--- Task details ---
What is needed is an exact copy of the lines in the listing below, from the one with "energy relative to the most stable decomposition products: 225" up to and including the one with "mass per unit volume: 8.98 g cm⁻³", with no other lines.

** Opening Source information block **

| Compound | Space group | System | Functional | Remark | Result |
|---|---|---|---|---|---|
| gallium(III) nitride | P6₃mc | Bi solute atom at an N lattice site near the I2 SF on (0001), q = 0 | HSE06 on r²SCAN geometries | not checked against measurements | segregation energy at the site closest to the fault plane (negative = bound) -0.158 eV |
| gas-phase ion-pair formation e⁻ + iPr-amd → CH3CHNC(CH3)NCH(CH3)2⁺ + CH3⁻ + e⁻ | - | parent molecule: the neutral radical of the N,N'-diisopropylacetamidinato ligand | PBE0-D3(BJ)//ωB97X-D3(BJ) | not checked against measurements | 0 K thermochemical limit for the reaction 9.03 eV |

** Closing Source information block **
** Opening Source information block **

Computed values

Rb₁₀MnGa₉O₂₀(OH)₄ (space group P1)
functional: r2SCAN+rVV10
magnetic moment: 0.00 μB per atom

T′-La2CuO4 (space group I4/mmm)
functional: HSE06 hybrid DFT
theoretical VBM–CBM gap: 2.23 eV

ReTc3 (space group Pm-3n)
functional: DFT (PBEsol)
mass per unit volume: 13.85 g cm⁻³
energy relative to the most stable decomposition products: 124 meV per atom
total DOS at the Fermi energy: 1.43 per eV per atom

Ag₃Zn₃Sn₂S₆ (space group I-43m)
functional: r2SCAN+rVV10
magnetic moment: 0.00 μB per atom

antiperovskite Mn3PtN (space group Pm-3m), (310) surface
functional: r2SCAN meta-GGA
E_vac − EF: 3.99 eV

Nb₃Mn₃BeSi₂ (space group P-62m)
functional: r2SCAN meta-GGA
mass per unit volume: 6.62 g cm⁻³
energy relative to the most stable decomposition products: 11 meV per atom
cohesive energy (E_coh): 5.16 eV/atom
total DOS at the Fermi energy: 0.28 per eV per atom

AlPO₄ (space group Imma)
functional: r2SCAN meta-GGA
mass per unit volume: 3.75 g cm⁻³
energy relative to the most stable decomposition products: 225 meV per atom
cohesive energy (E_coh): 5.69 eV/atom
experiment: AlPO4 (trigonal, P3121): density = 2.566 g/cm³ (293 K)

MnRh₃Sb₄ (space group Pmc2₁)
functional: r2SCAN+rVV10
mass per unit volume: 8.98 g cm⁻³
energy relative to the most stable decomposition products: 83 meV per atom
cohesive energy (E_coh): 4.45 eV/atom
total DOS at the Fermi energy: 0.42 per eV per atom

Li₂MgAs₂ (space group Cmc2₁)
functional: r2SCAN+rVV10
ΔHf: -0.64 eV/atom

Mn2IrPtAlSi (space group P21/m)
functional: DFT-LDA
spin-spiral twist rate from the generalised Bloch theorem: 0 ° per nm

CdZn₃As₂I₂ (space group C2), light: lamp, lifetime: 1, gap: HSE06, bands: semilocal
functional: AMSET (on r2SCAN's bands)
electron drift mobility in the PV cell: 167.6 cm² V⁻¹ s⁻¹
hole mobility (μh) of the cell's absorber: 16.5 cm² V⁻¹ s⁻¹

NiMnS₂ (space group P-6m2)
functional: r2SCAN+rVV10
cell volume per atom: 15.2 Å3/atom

** Closing Source information block **

--- Solution to the problem ---
energy relative to the most stable decomposition products: 225 meV per atom
cohesive energy (E_coh): 5.69 eV/atom
experiment: AlPO4 (trigonal, P3121): density = 2.566 g/cm³ (293 K)

MnRh₃Sb₄ (space group Pmc2₁)
functional: r2SCAN+rVV10
mass per unit volume: 8.98 g cm⁻³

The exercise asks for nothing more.